Task goal:
Copying exactly, give the lines in the material below from the one with "At the ML-r2SCAN+rVV10 level, monolayer phosphorene on a PtTe2" to the one with "According to ML-r2SCAN+rVV10, monolayer GaTe on AuAl2(111)", ends included, and nothing besides.

Supplied records:
⟨

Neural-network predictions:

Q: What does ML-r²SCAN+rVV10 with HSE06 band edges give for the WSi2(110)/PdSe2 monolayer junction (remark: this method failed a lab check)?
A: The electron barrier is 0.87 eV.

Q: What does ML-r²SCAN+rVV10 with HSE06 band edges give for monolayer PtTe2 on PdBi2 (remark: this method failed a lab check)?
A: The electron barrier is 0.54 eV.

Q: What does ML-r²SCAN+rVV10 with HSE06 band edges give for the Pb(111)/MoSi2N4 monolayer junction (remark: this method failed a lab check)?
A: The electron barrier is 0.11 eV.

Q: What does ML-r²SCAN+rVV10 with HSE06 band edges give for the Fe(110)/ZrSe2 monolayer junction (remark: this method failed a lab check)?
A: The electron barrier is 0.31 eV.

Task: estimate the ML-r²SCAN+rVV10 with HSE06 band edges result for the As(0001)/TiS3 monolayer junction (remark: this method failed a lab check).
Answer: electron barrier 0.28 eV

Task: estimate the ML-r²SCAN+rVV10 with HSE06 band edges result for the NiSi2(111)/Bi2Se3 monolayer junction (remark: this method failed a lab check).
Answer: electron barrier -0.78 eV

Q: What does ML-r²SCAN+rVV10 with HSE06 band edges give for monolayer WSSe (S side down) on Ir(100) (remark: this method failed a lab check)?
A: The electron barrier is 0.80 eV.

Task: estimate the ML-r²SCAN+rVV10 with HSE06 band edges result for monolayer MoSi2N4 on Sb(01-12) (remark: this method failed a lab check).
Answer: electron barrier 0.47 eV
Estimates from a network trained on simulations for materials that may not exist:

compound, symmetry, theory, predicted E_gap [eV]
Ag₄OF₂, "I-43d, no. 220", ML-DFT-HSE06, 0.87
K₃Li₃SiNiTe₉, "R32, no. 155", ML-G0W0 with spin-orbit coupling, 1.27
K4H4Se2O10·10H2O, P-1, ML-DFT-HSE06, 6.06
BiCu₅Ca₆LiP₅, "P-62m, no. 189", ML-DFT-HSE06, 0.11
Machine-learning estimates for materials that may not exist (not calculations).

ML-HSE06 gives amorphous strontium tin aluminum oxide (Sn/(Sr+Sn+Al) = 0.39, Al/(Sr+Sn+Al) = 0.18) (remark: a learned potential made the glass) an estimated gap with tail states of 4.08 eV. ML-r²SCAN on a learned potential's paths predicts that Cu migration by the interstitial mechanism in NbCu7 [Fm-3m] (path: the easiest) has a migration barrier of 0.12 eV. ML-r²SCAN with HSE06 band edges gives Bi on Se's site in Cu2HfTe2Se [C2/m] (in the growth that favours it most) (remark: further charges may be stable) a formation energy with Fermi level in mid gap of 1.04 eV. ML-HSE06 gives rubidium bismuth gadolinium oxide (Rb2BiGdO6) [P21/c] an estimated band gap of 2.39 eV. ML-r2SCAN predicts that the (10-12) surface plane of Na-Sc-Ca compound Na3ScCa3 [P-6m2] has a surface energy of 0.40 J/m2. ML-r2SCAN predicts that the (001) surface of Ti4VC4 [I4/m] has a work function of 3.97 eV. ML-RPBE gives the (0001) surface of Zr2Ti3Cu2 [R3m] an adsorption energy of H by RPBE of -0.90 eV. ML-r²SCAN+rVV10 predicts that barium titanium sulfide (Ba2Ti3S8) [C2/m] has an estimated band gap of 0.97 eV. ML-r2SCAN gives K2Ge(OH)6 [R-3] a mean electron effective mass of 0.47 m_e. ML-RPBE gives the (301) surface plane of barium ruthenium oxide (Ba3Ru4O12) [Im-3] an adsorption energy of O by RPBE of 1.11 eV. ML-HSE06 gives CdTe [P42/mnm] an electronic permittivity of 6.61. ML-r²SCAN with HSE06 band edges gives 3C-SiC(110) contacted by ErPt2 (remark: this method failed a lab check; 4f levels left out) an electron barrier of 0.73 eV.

⟩
⟨

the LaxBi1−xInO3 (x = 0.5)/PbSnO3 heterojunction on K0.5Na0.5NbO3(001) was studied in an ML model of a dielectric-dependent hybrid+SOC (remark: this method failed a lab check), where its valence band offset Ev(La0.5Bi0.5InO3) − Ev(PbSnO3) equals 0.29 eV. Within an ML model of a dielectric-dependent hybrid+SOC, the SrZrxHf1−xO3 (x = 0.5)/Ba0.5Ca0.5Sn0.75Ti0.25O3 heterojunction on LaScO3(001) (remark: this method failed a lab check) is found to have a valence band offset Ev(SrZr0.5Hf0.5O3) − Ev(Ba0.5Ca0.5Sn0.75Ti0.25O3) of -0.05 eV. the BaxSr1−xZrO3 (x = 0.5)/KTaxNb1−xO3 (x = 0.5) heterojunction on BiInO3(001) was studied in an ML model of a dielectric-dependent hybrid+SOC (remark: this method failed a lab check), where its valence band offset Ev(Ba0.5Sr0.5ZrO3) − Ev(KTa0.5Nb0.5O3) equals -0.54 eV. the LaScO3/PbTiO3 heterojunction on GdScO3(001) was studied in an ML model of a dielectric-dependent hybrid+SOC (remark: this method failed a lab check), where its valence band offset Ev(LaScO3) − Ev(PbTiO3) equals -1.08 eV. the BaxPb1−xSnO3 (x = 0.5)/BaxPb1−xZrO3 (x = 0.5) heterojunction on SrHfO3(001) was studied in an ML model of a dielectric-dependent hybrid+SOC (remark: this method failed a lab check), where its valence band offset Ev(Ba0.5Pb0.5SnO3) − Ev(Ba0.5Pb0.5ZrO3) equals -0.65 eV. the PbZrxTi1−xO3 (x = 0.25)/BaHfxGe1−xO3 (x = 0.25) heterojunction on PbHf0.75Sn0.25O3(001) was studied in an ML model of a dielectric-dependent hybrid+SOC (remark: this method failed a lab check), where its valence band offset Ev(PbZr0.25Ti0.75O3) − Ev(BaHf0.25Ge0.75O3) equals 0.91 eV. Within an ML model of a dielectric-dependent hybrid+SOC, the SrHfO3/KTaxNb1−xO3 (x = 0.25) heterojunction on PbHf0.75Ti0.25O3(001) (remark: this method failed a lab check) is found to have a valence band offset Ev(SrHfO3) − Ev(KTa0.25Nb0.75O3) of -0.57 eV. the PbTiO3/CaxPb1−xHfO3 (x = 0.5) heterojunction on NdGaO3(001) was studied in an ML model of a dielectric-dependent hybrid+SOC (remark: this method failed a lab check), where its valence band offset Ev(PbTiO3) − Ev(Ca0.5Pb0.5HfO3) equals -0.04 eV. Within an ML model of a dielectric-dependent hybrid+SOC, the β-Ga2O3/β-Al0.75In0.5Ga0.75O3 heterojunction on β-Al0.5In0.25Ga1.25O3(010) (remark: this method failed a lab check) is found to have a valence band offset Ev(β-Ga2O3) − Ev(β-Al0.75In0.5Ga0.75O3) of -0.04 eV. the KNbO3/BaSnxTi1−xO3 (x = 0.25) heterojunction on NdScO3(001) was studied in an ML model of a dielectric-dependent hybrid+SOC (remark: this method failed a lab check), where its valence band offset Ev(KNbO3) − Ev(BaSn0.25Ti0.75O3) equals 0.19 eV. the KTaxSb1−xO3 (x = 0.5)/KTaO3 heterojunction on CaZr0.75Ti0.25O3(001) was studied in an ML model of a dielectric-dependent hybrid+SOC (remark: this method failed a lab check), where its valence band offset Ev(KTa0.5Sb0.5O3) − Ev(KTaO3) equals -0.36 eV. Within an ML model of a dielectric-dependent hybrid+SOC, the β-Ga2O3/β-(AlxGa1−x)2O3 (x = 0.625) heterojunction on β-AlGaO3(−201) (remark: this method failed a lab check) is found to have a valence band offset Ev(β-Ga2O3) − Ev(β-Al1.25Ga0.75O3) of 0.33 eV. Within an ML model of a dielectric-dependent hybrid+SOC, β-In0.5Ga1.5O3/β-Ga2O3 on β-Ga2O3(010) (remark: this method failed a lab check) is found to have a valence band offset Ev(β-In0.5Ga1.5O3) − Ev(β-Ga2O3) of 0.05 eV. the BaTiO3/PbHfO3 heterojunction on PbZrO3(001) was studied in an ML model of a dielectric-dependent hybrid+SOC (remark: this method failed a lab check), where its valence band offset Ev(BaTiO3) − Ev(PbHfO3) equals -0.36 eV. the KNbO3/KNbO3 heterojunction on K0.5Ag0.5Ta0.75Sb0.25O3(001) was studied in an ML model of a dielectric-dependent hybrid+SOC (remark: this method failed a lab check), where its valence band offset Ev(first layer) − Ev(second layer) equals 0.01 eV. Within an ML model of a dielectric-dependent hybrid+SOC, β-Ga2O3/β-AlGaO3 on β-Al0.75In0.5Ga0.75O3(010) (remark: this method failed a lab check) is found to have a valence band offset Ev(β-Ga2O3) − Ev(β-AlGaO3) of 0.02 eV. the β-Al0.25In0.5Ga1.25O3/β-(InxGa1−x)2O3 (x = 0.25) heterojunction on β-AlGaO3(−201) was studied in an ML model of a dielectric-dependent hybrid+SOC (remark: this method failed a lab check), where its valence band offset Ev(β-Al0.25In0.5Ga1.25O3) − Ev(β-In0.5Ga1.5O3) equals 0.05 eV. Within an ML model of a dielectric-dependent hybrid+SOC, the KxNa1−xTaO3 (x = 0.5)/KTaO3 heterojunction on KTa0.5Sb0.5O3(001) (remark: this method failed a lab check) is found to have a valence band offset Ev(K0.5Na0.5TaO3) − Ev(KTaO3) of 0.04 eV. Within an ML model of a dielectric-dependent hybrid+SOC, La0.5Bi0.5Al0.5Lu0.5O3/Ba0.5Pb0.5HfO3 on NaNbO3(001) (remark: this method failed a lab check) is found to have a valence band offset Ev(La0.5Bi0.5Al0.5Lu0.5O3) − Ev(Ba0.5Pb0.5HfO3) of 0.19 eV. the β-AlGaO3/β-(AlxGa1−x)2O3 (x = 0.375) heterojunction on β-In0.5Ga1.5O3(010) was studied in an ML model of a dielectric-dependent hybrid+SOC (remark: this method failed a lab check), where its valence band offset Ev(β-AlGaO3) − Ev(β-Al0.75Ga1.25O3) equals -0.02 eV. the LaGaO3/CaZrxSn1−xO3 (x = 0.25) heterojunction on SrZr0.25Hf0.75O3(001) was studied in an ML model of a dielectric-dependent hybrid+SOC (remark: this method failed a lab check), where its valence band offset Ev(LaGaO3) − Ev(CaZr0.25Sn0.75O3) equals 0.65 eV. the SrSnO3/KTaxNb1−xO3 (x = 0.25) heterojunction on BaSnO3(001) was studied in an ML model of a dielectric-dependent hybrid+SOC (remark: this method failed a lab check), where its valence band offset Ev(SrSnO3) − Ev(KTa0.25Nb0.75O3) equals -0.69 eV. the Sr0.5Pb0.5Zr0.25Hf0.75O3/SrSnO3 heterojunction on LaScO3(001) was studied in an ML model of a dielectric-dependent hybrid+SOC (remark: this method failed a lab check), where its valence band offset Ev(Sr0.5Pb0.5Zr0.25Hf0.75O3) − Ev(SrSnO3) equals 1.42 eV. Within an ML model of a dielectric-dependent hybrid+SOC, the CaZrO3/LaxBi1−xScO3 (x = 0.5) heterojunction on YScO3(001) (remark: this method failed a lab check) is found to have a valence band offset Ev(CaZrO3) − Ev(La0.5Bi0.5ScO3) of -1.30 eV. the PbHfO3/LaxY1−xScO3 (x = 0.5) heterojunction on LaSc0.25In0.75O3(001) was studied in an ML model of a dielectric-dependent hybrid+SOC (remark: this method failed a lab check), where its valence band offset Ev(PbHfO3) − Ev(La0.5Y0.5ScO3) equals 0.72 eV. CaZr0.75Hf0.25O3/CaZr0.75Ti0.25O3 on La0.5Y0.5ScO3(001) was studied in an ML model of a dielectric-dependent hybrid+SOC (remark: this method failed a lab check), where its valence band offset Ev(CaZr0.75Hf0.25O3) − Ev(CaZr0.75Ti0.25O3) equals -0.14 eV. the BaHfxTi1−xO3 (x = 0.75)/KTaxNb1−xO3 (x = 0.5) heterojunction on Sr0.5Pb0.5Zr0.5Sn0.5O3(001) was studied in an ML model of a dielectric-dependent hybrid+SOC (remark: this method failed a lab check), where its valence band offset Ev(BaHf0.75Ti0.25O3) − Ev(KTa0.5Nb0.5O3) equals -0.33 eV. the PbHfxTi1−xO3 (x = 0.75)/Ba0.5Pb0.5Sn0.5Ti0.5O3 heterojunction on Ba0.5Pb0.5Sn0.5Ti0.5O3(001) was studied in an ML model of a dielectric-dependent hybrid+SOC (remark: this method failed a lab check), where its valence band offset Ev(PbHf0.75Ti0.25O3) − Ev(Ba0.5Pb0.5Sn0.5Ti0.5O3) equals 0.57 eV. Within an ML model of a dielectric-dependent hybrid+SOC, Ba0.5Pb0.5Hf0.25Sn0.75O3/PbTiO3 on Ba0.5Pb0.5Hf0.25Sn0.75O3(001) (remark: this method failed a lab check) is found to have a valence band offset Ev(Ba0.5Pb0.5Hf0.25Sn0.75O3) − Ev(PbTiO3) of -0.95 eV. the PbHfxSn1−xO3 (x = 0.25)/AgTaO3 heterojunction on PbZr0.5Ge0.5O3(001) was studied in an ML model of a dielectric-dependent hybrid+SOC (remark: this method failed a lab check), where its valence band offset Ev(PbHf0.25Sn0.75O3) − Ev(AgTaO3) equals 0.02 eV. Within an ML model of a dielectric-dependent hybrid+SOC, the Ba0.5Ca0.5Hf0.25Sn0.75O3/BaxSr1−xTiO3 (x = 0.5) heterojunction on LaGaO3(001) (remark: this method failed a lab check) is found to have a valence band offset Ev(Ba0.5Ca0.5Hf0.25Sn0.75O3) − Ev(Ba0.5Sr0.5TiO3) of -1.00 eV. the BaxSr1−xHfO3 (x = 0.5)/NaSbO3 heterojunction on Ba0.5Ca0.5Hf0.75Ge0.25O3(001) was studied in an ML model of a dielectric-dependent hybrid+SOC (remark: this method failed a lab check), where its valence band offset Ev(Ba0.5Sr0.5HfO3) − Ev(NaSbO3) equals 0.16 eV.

⟩
⟨

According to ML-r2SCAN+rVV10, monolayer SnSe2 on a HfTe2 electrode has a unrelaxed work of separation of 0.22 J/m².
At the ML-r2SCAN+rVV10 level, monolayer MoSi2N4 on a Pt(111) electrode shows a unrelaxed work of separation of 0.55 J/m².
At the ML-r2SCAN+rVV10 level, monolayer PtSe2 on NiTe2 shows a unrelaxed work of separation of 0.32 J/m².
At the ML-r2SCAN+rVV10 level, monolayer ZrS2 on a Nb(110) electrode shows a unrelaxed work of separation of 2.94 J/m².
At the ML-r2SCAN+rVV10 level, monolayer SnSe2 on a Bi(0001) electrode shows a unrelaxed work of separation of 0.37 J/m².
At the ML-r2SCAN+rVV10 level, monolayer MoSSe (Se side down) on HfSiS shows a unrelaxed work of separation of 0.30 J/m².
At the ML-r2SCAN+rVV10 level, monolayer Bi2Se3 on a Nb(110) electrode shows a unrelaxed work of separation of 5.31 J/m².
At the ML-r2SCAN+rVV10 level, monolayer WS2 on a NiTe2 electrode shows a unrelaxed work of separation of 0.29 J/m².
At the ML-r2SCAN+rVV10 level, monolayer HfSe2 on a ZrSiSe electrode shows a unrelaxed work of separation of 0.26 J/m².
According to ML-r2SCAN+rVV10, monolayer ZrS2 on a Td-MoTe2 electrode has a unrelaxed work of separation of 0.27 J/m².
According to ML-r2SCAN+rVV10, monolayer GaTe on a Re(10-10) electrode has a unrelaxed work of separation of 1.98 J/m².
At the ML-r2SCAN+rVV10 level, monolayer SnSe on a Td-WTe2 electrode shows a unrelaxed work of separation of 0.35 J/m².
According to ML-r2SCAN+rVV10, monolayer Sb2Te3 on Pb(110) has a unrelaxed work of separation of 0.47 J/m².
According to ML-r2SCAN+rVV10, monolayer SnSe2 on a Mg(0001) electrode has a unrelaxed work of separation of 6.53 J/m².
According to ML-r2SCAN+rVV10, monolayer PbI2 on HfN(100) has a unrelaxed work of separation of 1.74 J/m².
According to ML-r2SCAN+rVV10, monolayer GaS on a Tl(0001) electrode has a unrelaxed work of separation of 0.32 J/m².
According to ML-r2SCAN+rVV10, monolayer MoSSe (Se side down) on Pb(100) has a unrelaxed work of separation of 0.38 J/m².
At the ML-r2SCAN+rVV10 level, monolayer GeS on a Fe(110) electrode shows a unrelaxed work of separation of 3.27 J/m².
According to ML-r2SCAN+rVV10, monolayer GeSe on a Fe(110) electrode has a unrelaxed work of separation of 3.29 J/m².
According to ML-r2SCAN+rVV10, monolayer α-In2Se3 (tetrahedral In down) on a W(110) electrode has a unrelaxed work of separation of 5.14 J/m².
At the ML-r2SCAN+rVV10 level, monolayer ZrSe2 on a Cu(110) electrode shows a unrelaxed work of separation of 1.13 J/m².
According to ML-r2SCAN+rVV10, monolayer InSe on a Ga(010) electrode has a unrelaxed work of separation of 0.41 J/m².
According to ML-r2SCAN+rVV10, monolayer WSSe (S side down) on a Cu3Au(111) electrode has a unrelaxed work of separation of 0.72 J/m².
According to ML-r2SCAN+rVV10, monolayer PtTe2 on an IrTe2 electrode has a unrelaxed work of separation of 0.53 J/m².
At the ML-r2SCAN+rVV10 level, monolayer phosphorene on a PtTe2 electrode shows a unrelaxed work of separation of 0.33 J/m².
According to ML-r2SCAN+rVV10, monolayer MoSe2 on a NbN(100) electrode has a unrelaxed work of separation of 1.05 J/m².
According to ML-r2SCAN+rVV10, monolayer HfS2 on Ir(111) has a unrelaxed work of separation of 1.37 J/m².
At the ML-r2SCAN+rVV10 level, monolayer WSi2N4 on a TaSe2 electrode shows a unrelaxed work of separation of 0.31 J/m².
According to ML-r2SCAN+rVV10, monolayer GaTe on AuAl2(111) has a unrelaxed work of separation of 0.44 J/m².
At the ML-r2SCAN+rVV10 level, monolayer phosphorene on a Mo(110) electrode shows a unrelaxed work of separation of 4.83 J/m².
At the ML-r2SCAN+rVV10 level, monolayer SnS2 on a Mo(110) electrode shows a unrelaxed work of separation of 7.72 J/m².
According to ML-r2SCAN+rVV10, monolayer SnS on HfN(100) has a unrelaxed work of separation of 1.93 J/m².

⟩

Result of this exercise:
At the ML-r2SCAN+rVV10 level, monolayer phosphorene on a PtTe2 electrode shows a unrelaxed work of separation of 0.33 J/m².
According to ML-r2SCAN+rVV10, monolayer MoSe2 on a NbN(100) electrode has a unrelaxed work of separation of 1.05 J/m².
According to ML-r2SCAN+rVV10, monolayer HfS2 on Ir(111) has a unrelaxed work of separation of 1.37 J/m².
At the ML-r2SCAN+rVV10 level, monolayer WSi2N4 on a TaSe2 electrode shows a unrelaxed work of separation of 0.31 J/m².
According to ML-r2SCAN+rVV10, monolayer GaTe on AuAl2(111) has a unrelaxed work of separation of 0.44 J/m².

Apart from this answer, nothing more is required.